▶ [THE TASK]: Beginning with the first line of the entries below, quote each line until you reach and include the line with "Nb -3.931 3.844 18.633".

▶ [PROVIDED ENTRIES]:
O -4.502 0.944 12.808
O -4.657 -3.073 13.142
O -2.765 3.113 13.142
O -8.463 -5.494 14.161
O -6.572 0.693 14.161
O -6.726 -3.325 14.496
O -4.834 2.862 14.496
Al -11.061 0.914 14.716
Al -4.723 0.914 14.716
O -10.914 -0.9 14.935
O -4.576 -0.9 14.935
Nb -4.711 -2.683 15.063
Nb -2.819 3.504 15.063
O -9.316 1.206 15.232
O -2.978 1.206 15.232
O -9.362 -3.247 15.642
O -7.47 2.94 15.642
Nb -7.63 0.642 15.811
Nb -1.292 0.642 15.811
O -7.765 -1.141 15.939
O -5.873 5.046 15.939
Al -7.617 -2.955 16.158
Al -5.725 3.232 16.158
O -7.506 -4.903 16.378
O -5.614 1.284 16.378
O -5.769 -2.733 16.713
O -3.877 3.453 16.713
O -7.684 1.033 17.732
O -1.346 1.033 17.732
O -7.838 -2.984 18.066
O -5.947 3.202 18.066
Al -7.727 -4.932 18.287
Al -5.835 1.254 18.287
O -12.026 -0.559 18.505
O -5.688 -0.559 18.505
Nb -5.823 -2.343 18.633
Nb -3.931 3.844 18.633
O -10.429 1.546 18.802
O -4.091 1.546 18.802
O -10.474 -2.907 19.212
O -4.136 -2.907 19.212
Nb -8.742 0.982 19.381
Nb -2.404 0.982 19.381
O -8.877 -0.801 19.509
O -2.539 -0.801 19.509
Al -8.729 -2.615 19.728
Al -6.838 3.572 19.728
O -8.618 -4.563 19.948
O -6.727 1.624 19.948
O -6.881 -2.393 20.283
O -4.989 3.794 20.283
O -8.796 1.373 21.302
O -2.458 1.373 21.302
O -8.951 -2.644 21.637
O -7.059 3.542 21.637
Al -8.84 -4.592 21.857
Al -6.948 1.595 21.857
O -6.8 -0.219 22.075
O -0.462 -0.219 22.075
Nb -6.935 -2.003 22.203
Nb -5.043 4.184 22.203
O -5.211 1.898 22.339
O -7.107 -4.296 22.366
O -5.248 -2.578 22.743
O -3.356 3.61 22.793
Nb -3.538 1.318 22.915
O -3.671 -0.459 22.962
Nb -9.874 1.315 22.95
O -9.983 -0.472 23.058
Al -3.497 -2.255 23.246
Al -9.825 -2.276 23.287
O -7.85 1.961 23.528
O -1.516 1.959 23.545
O -6.097 4.16 23.849
O -7.951 -2.042 23.918
O -3.73 1.594 24.835
O -9.98 1.678 24.848
O -3.771 -2.169 25.08
O -10.057 -2.313 25.174
Al -8.072 1.925 25.402
Al -1.648 1.922 25.445
O -7.977 0.108 25.724
O -1.571 0.143 25.666
Nb -6.229 4.539 25.811
Nb -8.079 -1.679 25.873
O -6.324 2.286 25.907
O -8.149 -3.925 26.043
O -4.506 3.983 26.445
O -6.389 -2.128 26.546
Nb -4.59 1.764 26.507
Nb -6.408 -4.495 26.634
Al -10.957 -1.959 26.713
Al -4.577 -1.886 26.688
O -11.083 -0.117 26.699
O -8.984 2.443 26.923
O -4.813 0.002 26.981
O -2.73 2.333 26.987
O -2.889 -1.66 27.346
O -9.277 -1.852 27.512
O -6.398 -4.395 28.63
O -5.169 2.379 28.623
Li -2.461 -0.411 28.667
B -9.243 -1.472 28.95
O -9.236 -0.005 28.978
B -10.398 0.632 29.221
B -5.943 3.476 29.276
B -5.114 1.206 29.371
O -5.527 4.704 29.387
O -8.06 -2.095 29.579
O -10.445 -2.021 29.634
O -3.854 0.655 29.629
O -7.068 2.987 29.939
Li -7.737 -4.075 29.98
O -6.215 0.755 30.016
O -11.307 0.133 30.145
B -11.184 -1.217 30.446
B -7.081 1.745 30.489
B -7.575 -1.574 30.735
B -3.307 1.373 30.685
O -1.98 1.169 30.987
O -6.267 -1.906 31.109
Li -5.441 5.377 31.203
O -4.081 2.253 31.334
O -8.314 -0.79 31.545
O -7.821 1.533 31.598
O -3.618 4.586 31.575
Li -4.824 -3.351 31.841
B -9.625 -4.135 31.917
O -8.273 -4.284 31.975
O -4.268 -1.287 32.034
B -5.604 -1.018 31.957
B -3.543 3.295 32.227
B -7.708 0.242 32.343
O -10.36 -3.219 32.6
O -6.273 -0.044 32.654
O -6.423 4.546 32.787
O -10.499 1.524 32.868
B -7.476 -4.338 33.201
B -3.385 -1.258 33.184
O -4.385 3.332 33.431
B -9.845 0.531 33.534
B -5.742 3.568 33.454
O -8.477 0.384 33.579
O -7.54 -2.995 33.813
O -3.399 0.093 33.784
O -8.046 -5.314 34.129
O -3.931 -2.221 34.129
Li -9.355 -2.146 34.061
Li -5.24 0.947 34.061
O -10.511 -0.434 34.287
O -6.396 2.659 34.287
B -11.794 -0.112 34.73
B -7.679 2.981 34.73
B -6.72 -2.74 34.864
B -2.605 0.353 34.864
O -6.618 -1.409 35.269
O -2.503 1.684 35.269
O -6.058 -3.714 35.51
O -1.943 -0.62 35.51
Li -7.887 0.227 35.527
Li -3.772 3.32 35.527
O -8.151 2.267 35.796
O -4.036 5.36 35.796
O -9.471 -2.79 36.122
B -5.579 -1.063 36.124
O -5.356 0.303 36.122
B -1.464 2.031 36.124
B -4.97 -3.487 36.435
B -0.855 -0.394 36.435
O -4.887 -2.019 36.818
O -0.772 1.074 36.818
O -9.169 -0.473 36.927
O -5.054 2.62 36.927
B -9.247 -1.942 37.306
B -5.132 1.151 37.306
B -9.858 0.486 37.618
O -9.636 1.852 37.62
B -5.743 3.58 37.618
O -5.521 4.945 37.62
O -7.982 -2.373 37.947
O -3.868 0.721 37.947
Li -7.72 -4.412 38.217
O -10.337 -2.165 38.227
Li -3.605 -1.319 38.217
O -6.222 0.929 38.227
O -10.894 0.138 38.475
O -6.779 3.231 38.475
B -10.999 -1.193 38.878
B -6.884 1.9 38.878
B -7.511 -1.659 39.014
B -3.396 1.434 39.014
O -6.229 -1.98 39.458
O -2.114 1.113 39.458
O -8.208 -0.676 39.617
O -4.093 2.418 39.617
Li -5.072 -3.692 39.679
Li -0.957 -0.599 39.679
O -7.688 1.641 39.952
O -3.574 4.734 39.952
O -8.343 -4.339 40.271
O -4.228 -1.246 40.271
B -5.588 -1.056 40.272
B -1.473 2.037 40.272
B -7.666 0.286 40.559
B -3.551 3.38 40.559
O -10.375 -3.169 40.935
O -6.26 -0.075 40.935
O -10.539 1.475 41.093
O -6.424 4.568 41.093
B -7.499 -4.355 41.472
B -3.384 -1.262 41.472
O -8.514 0.3 41.757
B -9.873 0.49 41.757
O -4.399 3.394 41.757
B -5.758 3.584 41.757
O -7.524 -2.999 42.074
O -3.409 0.094 42.074
Li -9.355 -2.146 42.345
Li -5.24 0.947 42.345
O -8.046 -5.314 42.413
O -3.931 -2.221 42.413
O -10.511 -0.434 42.571
O -6.396 2.659 42.571
B -11.794 -0.112 43.014
B -7.679 2.981 43.014
B -6.72 -2.74 43.148
B -2.605 0.353 43.148
O -6.618 -1.409 43.553
O -2.503 1.684 43.553
O -6.058 -3.714 43.794
O -1.943 -0.62 43.794
Li -7.887 0.227 43.811
Li -3.772 3.32 43.811
O -8.151 2.267 44.08
O -4.036 5.36 44.08
B -9.673 -4.162 44.392
O -9.447 -2.796 44.37
B -5.558 -1.069 44.392
O -5.332 0.298 44.37
B -4.964 -3.486 44.714
B -0.849 -0.392 44.714
O -4.886 -2.023 45.107
O -0.772 1.07 45.107
O -9.164 -0.486 45.224
O -5.049 2.607 45.224
B -9.341 -1.956 45.567
B -5.226 1.138 45.567
B -9.833 0.49 45.918
O -9.598 1.849 45.899
B -5.718 3.584 45.918
O -5.483 4.942 45.899
O -8.206 -2.466 46.349
O -10.55 -2.136 46.348
O -4.091 0.627 46.349
O -6.435 0.957 46.348
Li -7.77 -4.431 46.668
Li -3.655 -1.337 46.668
O -10.873 0.171 46.794
O -6.759 3.264 46.794
B -11.066 -1.153 47.107
B -6.951 1.94 47.107
B -7.771 -1.884 47.485
B -3.657 1.209 47.485
Li -4.944 -3.502 47.83
Li -0.829 -0.409 47.83
O -8.33 -0.699 47.945
O -4.215 2.395 47.945
O -6.645 -2.374 48.086
O -2.53 0.719 48.086
O -7.705 1.572 48.211
O -3.591 4.665 48.211
O -8.55 -4.803 48.33
O -4.435 -1.71 48.33
B -7.423 0.211 48.425
B -3.308 3.304 48.425
B -5.681 -1.399 48.509
B -1.567 1.695 48.509
O -6.219 -0.166 48.931
O -2.104 2.928 48.931

The strained slab of Pna21 LiB3O5(100) alone (60 B, 20 Li and 100 O atoms), relaxed in r2SCAN+rVV10:
180
Lattice="-4.4462 6.1866 0 -8.2298 -6.1866 0 0 0 33.6" pbc="T T F"
O -9.249 -0.418 6.818
O -5.134 2.676 6.818
B -9.257 -1.687 7.301
B -10.251 0.463 7.266
B -5.141 1.406 7.301
B -6.136 3.557 7.266
O -10.174 1.751 7.43
O -6.059 4.845 7.431
O -8.049 -2.361 7.538
O -3.933 0.732 7.539
O -10.401 -2.3 7.745
O -11.463 -0.164 7.714
O -6.286 0.793 7.745
O -7.348 2.93 7.714
Li -7.586 -4.364 7.904
Li -3.471 -1.271 7.904
B -11.337 -1.414 8.257
B -7.223 1.68 8.257
B -7.472 -1.735 8.631
B -3.357 1.358 8.631
O -6.144 -1.938 8.93
O -2.028 1.155 8.93
Li -5.14 -3.769 9.088
Li -1.025 -0.676 9.088
O -8.245 -0.937 9.389
O -7.88 1.407 9.402
O -4.13 2.156 9.39
O -3.765 4.5 9.402
O -8.291 -4.299 9.841
B -9.651 -4.126 9.808
O -4.177 -1.205 9.842
B -5.537 -1.033 9.807
B -7.697 0.165 10.169
B -3.582 3.258 10.169
O -10.368 -3.185 10.489
O -6.253 -0.091 10.489
O -10.517 1.477 10.687
O -6.402 4.57 10.688
B -7.477 -4.35 11.061
B -3.362 -1.256 11.061
O -8.482 0.3 11.393
B -9.847 0.504 11.367
O -4.367 3.393 11.393
B -5.731 3.597 11.367
O -7.527 -3.001 11.663
O -3.412 0.093 11.663
Li -9.358 -2.144 11.924
Li -5.243 0.949 11.924
O -8.049 -5.312 11.992
O -3.934 -2.219 11.992
O -10.514 -0.432 12.15
O -6.399 2.661 12.15
B -11.797 -0.11 12.593
B -7.682 2.983 12.593
B -6.723 -2.738 12.727
B -2.608 0.355 12.727
O -6.621 -1.407 13.132
O -2.506 1.686 13.132
O -6.061 -3.712 13.373
O -1.946 -0.618 13.373
Li -7.89 0.229 13.39
Li -3.775 3.322 13.39
O -8.154 2.269 13.659
O -4.039 5.363 13.659
O -9.474 -2.788 13.985
B -5.581 -1.061 13.988
O -5.359 0.305 13.985
B -1.466 2.033 13.988
B -4.973 -3.485 14.298
B -0.858 -0.392 14.298
O -4.89 -2.017 14.681
O -0.775 1.076 14.681
O -9.172 -0.471 14.79
O -5.057 2.622 14.79
B -9.25 -1.94 15.169
B -5.135 1.154 15.169
B -9.861 0.488 15.481
O -9.639 1.854 15.483
B -5.746 3.582 15.481
O -5.524 4.947 15.483
O -7.985 -2.37 15.81
O -3.87 0.723 15.81
Li -7.723 -4.41 16.08
O -10.34 -2.163 16.091
Li -3.608 -1.316 16.08
O -6.225 0.931 16.091
O -10.897 0.14 16.338
O -6.782 3.233 16.338
B -11.002 -1.191 16.741
B -6.887 1.902 16.741
B -7.514 -1.657 16.877
B -3.399 1.436 16.877
O -6.231 -1.978 17.321
O -2.116 1.115 17.321
Li -5.074 -3.69 17.542
O -8.211 -0.674 17.48
Li -0.96 -0.597 17.542
O -4.096 2.42 17.48
O -7.691 1.643 17.815
O -3.576 4.736 17.815
O -8.346 -4.337 18.134
O -4.231 -1.244 18.134
B -5.591 -1.054 18.135
B -1.476 2.039 18.135
B -7.669 0.288 18.422
B -3.554 3.382 18.422
O -10.378 -3.167 18.798
O -6.263 -0.073 18.798
O -10.542 1.477 18.956
O -6.427 4.57 18.956
B -7.502 -4.353 19.335
B -3.387 -1.26 19.335
O -8.516 0.302 19.62
B -9.876 0.493 19.62
O -4.402 3.396 19.62
B -5.761 3.586 19.62
O -7.527 -2.997 19.937
O -3.412 0.096 19.937
Li -9.358 -2.144 20.209
Li -5.243 0.949 20.209
O -8.049 -5.312 20.277
O -3.934 -2.219 20.277
O -10.514 -0.432 20.434
O -6.399 2.661 20.434
B -11.797 -0.11 20.877
B -7.682 2.983 20.877
B -6.723 -2.738 21.011
B -2.608 0.355 21.011
O -6.621 -1.407 21.416
O -2.506 1.686 21.416
O -6.061 -3.712 21.658
O -1.946 -0.618 21.658
Li -7.89 0.229 21.674
Li -3.775 3.322 21.674
O -8.154 2.269 21.943
O -4.039 5.363 21.943
O -9.45 -2.794 22.233
O -5.335 0.3 22.233
B -9.676 -4.16 22.255
B -5.561 -1.067 22.255
B -4.966 -3.483 22.577
B -0.852 -0.39 22.577
O -4.889 -2.021 22.97
O -0.774 1.072 22.97
O -9.167 -0.484 23.087
O -5.052 2.609 23.087
B -9.343 -1.954 23.43
B -5.229 1.14 23.43
B -9.836 0.492 23.781
O -9.601 1.851 23.762
B -5.721 3.586 23.781
O -5.486 4.944 23.762
O -8.209 -2.464 24.212
O -10.553 -2.134 24.211
O -4.094 0.629 24.212
O -6.438 0.959 24.211
Li -7.773 -4.428 24.531
Li -3.658 -1.335 24.531
O -10.876 0.173 24.657
O -6.761 3.266 24.657
B -11.069 -1.151 24.97
B -6.954 1.942 24.97
B -7.774 -1.882 25.349
B -3.66 1.211 25.349
Li -4.947 -3.5 25.693
Li -0.832 -0.407 25.693
O -8.333 -0.697 25.808
O -4.218 2.397 25.808
O -6.648 -2.372 25.949
O -2.533 0.721 25.949
O -7.708 1.574 26.074
O -3.593 4.667 26.074
O -8.553 -4.801 26.193
O -4.438 -1.708 26.193
B -7.426 0.213 26.289
B -3.311 3.306 26.289
B -5.684 -1.396 26.372
B -1.569 1.697 26.372
O -6.222 -0.163 26.794
O -2.107 2.93 26.794

The interface (24 Al, 60 B, 20 Li, 24 Nb and 196 O atoms), relaxed in r2SCAN+rVV10:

▶ [PROBLEM SOLUTION]:
O -4.502 0.944 12.808
O -4.657 -3.073 13.142
O -2.765 3.113 13.142
O -8.463 -5.494 14.161
O -6.572 0.693 14.161
O -6.726 -3.325 14.496
O -4.834 2.862 14.496
Al -11.061 0.914 14.716
Al -4.723 0.914 14.716
O -10.914 -0.9 14.935
O -4.576 -0.9 14.935
Nb -4.711 -2.683 15.063
Nb -2.819 3.504 15.063
O -9.316 1.206 15.232
O -2.978 1.206 15.232
O -9.362 -3.247 15.642
O -7.47 2.94 15.642
Nb -7.63 0.642 15.811
Nb -1.292 0.642 15.811
O -7.765 -1.141 15.939
O -5.873 5.046 15.939
Al -7.617 -2.955 16.158
Al -5.725 3.232 16.158
O -7.506 -4.903 16.378
O -5.614 1.284 16.378
O -5.769 -2.733 16.713
O -3.877 3.453 16.713
O -7.684 1.033 17.732
O -1.346 1.033 17.732
O -7.838 -2.984 18.066
O -5.947 3.202 18.066
Al -7.727 -4.932 18.287
Al -5.835 1.254 18.287
O -12.026 -0.559 18.505
O -5.688 -0.559 18.505
Nb -5.823 -2.343 18.633
Nb -3.931 3.844 18.633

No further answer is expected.